◆ **How to complete this task**
In the records that follow, find the line with "of 3.38 eV."; from there, retype every line exactly through the line with "At the GGA-PBEsol", which also belongs to the answer.

*** Supplied material ***

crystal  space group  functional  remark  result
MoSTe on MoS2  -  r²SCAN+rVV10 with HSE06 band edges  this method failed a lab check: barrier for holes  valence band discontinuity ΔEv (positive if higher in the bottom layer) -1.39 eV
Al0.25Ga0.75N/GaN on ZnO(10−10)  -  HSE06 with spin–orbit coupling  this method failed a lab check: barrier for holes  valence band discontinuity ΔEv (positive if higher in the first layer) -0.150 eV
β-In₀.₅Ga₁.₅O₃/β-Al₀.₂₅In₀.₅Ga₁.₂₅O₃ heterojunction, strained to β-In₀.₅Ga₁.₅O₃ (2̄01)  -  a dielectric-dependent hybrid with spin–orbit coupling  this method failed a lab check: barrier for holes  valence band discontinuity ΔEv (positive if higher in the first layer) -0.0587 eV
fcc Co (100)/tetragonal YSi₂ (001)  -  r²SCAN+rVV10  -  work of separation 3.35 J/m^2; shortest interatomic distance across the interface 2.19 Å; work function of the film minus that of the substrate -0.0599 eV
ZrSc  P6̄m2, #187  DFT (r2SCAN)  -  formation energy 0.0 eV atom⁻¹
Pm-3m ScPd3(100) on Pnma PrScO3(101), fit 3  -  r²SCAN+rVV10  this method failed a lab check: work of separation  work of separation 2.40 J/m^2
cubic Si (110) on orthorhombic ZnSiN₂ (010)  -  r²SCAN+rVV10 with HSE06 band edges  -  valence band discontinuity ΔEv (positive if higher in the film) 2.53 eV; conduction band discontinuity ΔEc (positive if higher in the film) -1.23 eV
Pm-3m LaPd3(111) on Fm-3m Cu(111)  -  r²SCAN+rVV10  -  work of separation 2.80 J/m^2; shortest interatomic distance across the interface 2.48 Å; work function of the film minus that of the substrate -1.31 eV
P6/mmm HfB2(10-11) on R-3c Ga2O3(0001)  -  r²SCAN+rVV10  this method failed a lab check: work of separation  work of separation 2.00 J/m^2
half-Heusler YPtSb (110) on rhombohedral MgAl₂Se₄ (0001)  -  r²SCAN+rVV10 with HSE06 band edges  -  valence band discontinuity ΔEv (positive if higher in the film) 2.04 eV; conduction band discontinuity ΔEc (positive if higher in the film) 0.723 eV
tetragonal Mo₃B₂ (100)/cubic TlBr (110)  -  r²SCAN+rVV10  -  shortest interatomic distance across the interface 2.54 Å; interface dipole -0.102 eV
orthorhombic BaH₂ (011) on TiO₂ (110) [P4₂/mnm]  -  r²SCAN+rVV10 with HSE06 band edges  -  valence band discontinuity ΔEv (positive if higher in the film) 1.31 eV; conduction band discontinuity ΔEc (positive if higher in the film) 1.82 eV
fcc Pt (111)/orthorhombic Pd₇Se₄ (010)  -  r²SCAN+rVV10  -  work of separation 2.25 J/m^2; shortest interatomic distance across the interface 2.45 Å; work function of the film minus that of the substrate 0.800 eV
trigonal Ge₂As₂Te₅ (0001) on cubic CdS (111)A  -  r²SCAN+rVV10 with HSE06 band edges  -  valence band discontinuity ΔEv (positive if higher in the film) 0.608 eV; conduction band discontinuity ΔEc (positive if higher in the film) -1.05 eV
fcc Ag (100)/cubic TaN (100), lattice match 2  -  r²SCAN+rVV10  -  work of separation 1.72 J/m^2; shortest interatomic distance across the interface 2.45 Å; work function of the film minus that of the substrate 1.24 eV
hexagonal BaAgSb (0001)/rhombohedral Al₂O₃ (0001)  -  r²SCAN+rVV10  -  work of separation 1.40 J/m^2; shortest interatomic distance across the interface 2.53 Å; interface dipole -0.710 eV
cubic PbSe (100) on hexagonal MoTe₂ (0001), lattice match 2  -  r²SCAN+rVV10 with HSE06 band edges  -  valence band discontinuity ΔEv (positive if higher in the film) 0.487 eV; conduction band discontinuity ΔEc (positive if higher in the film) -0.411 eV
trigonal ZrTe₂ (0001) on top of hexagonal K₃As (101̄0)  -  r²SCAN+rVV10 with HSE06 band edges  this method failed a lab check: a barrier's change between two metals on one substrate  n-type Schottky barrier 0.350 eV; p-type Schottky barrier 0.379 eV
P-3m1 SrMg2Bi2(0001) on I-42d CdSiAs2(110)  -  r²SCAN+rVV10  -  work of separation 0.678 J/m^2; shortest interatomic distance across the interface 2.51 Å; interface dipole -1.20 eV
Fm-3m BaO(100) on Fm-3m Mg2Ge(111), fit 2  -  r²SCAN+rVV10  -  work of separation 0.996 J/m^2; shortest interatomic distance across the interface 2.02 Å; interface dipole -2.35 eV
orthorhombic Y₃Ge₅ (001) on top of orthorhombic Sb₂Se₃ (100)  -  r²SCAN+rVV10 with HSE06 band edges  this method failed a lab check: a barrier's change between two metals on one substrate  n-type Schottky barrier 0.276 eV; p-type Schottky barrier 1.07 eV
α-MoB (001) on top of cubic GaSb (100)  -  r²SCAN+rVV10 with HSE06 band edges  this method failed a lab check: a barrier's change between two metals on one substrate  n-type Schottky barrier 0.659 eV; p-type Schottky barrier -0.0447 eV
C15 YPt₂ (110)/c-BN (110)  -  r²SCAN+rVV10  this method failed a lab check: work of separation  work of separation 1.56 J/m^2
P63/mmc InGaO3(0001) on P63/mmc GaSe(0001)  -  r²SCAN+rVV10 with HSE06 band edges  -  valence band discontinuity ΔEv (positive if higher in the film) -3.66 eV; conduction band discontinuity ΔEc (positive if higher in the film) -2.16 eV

*** End of Supplied material ***
*** Supplied material ***

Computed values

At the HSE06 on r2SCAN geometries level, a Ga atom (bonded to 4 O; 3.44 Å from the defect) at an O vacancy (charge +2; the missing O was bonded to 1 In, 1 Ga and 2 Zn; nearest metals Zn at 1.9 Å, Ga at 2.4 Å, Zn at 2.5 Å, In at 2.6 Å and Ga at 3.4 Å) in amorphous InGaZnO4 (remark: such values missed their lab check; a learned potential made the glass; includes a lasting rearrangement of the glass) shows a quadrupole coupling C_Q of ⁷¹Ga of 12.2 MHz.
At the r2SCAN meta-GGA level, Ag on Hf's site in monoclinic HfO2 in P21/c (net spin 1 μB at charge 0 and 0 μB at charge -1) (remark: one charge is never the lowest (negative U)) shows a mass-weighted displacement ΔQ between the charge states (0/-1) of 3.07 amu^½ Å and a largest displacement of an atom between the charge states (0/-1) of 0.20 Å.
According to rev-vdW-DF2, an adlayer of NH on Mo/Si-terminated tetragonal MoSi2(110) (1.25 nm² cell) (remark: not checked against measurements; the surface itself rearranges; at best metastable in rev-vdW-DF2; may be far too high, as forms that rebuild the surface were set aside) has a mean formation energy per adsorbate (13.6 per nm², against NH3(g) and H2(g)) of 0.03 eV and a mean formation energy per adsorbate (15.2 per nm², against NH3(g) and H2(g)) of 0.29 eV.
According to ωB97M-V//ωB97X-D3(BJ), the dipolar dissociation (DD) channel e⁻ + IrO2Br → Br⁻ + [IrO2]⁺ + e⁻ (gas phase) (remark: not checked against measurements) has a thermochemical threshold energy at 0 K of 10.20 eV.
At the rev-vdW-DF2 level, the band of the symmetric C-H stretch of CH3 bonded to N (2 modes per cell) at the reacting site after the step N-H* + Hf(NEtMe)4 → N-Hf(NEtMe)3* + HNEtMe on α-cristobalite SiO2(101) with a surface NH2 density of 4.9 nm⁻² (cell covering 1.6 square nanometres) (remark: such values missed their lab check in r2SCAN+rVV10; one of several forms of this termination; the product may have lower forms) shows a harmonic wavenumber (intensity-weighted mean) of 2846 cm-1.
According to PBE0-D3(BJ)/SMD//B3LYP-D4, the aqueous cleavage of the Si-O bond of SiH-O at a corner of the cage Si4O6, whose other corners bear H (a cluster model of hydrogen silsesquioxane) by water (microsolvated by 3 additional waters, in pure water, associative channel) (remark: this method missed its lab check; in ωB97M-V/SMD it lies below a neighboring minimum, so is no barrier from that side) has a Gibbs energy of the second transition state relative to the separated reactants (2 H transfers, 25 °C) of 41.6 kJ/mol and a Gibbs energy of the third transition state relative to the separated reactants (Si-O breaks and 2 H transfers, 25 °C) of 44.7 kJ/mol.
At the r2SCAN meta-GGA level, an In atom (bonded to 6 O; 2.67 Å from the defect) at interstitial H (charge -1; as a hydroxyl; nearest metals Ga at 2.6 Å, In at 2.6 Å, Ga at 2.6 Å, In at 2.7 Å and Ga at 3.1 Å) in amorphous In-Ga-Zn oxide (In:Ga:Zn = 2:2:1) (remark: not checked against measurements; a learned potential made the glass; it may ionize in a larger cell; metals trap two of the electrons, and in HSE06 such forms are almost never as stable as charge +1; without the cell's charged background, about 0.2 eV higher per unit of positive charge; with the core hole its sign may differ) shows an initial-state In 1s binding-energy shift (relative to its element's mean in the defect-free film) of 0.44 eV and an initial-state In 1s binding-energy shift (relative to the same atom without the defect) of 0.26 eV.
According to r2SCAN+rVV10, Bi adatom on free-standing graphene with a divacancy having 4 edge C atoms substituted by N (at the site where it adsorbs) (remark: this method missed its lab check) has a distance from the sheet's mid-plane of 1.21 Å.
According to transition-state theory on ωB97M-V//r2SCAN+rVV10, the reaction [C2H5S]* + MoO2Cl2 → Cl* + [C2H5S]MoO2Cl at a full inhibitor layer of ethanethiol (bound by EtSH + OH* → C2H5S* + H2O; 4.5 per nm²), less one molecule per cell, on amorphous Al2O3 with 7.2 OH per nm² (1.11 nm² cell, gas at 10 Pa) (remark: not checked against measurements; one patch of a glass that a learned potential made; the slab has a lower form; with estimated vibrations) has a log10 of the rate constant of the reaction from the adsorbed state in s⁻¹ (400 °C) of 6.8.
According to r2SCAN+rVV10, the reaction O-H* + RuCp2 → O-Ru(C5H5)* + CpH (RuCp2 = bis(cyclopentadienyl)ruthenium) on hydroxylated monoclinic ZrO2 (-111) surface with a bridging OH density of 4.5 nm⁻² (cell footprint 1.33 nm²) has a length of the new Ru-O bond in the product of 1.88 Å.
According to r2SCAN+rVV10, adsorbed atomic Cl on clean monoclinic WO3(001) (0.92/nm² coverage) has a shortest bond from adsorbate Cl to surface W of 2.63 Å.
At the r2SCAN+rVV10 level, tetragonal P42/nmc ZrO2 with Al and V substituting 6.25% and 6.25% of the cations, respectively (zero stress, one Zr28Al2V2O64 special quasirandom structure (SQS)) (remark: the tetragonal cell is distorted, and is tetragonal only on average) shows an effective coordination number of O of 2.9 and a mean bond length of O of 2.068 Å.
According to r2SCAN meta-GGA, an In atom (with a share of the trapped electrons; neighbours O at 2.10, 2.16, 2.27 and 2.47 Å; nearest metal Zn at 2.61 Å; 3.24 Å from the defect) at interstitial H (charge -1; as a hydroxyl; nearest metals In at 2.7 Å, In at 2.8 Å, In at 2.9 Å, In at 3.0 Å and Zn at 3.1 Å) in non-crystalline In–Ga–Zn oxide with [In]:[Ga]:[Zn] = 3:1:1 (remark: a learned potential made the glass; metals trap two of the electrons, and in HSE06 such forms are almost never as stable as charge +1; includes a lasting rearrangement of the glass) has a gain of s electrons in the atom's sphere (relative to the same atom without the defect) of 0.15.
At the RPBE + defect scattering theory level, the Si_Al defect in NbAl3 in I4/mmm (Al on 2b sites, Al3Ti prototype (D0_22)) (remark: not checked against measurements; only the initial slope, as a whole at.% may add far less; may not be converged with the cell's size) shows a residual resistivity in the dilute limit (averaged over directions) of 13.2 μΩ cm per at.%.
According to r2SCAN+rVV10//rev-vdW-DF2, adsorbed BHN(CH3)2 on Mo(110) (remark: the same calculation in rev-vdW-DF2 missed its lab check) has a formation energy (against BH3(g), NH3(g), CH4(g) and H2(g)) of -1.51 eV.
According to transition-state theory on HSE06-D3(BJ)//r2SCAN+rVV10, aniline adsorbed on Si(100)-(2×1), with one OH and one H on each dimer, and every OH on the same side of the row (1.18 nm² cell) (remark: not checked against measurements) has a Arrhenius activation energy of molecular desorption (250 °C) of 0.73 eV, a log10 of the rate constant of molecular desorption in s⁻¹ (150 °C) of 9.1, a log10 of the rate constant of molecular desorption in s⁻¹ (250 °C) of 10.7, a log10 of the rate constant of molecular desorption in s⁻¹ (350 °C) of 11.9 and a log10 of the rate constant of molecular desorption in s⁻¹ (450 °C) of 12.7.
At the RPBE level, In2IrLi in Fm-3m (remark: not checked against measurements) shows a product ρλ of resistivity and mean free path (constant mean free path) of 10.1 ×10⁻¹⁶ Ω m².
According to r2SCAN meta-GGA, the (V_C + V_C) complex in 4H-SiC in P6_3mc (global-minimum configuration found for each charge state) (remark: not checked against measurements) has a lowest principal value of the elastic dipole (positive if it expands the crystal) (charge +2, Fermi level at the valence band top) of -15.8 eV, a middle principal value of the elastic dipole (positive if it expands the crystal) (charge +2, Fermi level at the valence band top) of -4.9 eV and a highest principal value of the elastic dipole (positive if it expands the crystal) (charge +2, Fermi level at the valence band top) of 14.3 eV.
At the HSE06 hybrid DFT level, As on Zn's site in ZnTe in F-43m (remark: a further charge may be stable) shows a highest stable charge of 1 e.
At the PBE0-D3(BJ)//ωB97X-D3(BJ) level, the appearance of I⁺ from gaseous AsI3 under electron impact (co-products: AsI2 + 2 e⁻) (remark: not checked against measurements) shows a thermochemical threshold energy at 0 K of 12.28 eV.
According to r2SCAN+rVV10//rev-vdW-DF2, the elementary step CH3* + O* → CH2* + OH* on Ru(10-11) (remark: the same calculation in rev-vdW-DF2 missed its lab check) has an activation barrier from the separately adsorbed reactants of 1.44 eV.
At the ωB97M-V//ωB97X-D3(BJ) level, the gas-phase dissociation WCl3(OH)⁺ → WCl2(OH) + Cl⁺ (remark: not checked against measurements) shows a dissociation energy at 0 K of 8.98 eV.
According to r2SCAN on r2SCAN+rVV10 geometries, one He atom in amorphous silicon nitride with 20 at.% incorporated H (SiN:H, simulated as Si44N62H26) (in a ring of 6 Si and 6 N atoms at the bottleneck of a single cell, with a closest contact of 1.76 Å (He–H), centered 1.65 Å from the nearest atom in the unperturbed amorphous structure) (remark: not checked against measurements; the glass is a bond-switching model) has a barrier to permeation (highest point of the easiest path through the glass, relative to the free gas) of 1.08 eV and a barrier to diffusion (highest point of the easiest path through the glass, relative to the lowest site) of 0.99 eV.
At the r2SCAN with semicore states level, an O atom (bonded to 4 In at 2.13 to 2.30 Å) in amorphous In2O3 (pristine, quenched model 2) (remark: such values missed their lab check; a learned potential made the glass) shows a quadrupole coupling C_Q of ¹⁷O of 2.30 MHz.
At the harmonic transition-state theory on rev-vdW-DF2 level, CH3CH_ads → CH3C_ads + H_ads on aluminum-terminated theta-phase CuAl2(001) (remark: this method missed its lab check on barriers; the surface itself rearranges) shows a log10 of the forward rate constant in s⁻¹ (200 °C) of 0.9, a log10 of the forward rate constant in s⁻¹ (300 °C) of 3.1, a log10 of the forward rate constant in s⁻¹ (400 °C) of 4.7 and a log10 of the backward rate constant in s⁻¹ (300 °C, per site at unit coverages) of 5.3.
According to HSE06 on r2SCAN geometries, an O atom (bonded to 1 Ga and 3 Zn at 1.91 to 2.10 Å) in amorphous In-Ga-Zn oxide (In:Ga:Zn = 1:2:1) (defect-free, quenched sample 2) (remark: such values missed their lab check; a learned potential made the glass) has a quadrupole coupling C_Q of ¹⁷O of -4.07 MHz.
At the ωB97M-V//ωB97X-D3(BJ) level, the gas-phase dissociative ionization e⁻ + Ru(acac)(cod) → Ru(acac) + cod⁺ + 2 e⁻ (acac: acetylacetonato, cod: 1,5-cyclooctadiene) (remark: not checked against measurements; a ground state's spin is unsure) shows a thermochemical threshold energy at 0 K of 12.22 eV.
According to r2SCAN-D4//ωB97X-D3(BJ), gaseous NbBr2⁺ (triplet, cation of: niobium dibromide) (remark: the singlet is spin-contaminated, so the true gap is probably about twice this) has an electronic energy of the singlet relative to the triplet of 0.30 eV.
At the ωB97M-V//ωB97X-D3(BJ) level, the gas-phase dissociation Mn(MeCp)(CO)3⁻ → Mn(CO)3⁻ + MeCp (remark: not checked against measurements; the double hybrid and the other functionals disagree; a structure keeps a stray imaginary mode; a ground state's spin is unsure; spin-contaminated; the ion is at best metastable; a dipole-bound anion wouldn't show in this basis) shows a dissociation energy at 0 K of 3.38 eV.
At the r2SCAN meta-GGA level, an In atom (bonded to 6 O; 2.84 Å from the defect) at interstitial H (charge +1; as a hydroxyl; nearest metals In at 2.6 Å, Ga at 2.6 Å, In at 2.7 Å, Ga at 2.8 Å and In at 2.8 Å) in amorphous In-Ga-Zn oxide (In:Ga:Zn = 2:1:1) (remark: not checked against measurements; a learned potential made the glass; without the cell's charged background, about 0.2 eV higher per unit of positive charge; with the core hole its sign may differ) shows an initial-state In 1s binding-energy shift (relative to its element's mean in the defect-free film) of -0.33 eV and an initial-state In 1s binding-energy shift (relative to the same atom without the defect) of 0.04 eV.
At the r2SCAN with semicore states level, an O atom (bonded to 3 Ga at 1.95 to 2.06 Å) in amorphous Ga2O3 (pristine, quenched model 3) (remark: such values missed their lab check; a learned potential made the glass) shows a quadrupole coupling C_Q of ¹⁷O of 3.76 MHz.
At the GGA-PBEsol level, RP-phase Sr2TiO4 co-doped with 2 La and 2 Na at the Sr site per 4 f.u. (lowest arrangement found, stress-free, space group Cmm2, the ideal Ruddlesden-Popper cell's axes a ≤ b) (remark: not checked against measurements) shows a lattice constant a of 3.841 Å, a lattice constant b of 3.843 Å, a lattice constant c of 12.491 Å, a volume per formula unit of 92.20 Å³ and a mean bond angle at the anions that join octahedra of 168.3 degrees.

*** End of Supplied material ***

◆ **Response**
At the ωB97M-V//ωB97X-D3(BJ) level, the gas-phase dissociation Mn(MeCp)(CO)3⁻ → Mn(CO)3⁻ + MeCp (remark: not checked against measurements; the double hybrid and the other functionals disagree; a structure keeps a stray imaginary mode; a ground state's spin is unsure; spin-contaminated; the ion is at best metastable; a dipole-bound anion wouldn't show in this basis) shows a dissociation energy at 0 K of 3.38 eV.
At the r2SCAN meta-GGA level, an In atom (bonded to 6 O; 2.84 Å from the defect) at interstitial H (charge +1; as a hydroxyl; nearest metals In at 2.6 Å, Ga at 2.6 Å, In at 2.7 Å, Ga at 2.8 Å and In at 2.8 Å) in amorphous In-Ga-Zn oxide (In:Ga:Zn = 2:1:1) (remark: not checked against measurements; a learned potential made the glass; without the cell's charged background, about 0.2 eV higher per unit of positive charge; with the core hole its sign may differ) shows an initial-state In 1s binding-energy shift (relative to its element's mean in the defect-free film) of -0.33 eV and an initial-state In 1s binding-energy shift (relative to the same atom without the defect) of 0.04 eV.
At the r2SCAN with semicore states level, an O atom (bonded to 3 Ga at 1.95 to 2.06 Å) in amorphous Ga2O3 (pristine, quenched model 3) (remark: such values missed their lab check; a learned potential made the glass) shows a quadrupole coupling C_Q of ¹⁷O of 3.76 MHz.
At the GGA-PBEsol level, RP-phase Sr2TiO4 co-doped with 2 La and 2 Na at the Sr site per 4 f.u. (lowest arrangement found, stress-free, space group Cmm2, the ideal Ruddlesden-Popper cell's axes a ≤ b) (remark: not checked against measurements) shows a lattice constant a of 3.841 Å, a lattice constant b of 3.843 Å, a lattice constant c of 12.491 Å, a volume per formula unit of 92.20 Å³ and a mean bond angle at the anions that join octahedra of 168.3 degrees.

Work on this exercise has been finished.